● Exercise:
Only the lines from the one containing "Within r²SCAN, LiAlSi7As2" through the end of the listing are to be transcribed, exactly and with both ends included.

● Data extract:
▼
DFT results

Within r²SCAN, CoPd3 (space group Pm-3m) is found to have a density of states at the Fermi level of 1.327 per eV per atom.
Mg2Ti3C2O3 (space group R-3m) was studied in r²SCAN, where its density of states at the Fermi level equals 0.20 per eV per atom.
TiMo3N4 (space group Fmm2, orthorhombic) was studied in r²SCAN, where its density of states at the Fermi level equals 0.33 per eV per atom.
Within r²SCAN, ScNi2B2C (space group I4/mmm) is found to have a density of states at the Fermi level of 0.542 per eV per atom.
Within r²SCAN, LiAlSi7As2 (space group P-3m1, trigonal) is found to have a density of states at the Fermi level of 0.145 per eV per atom.
CsNdCuTe3 (space group Cmcm, orthorhombic) was studied in optB86b-vdW, where its density of states at the Fermi level equals 0.67 per eV per atom.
▲
● The completed task:
Within r²SCAN, LiAlSi7As2 (space group P-3m1, trigonal) is found to have a density of states at the Fermi level of 0.145 per eV per atom.
CsNdCuTe3 (space group Cmcm, orthorhombic) was studied in optB86b-vdW, where its density of states at the Fermi level equals 0.67 per eV per atom.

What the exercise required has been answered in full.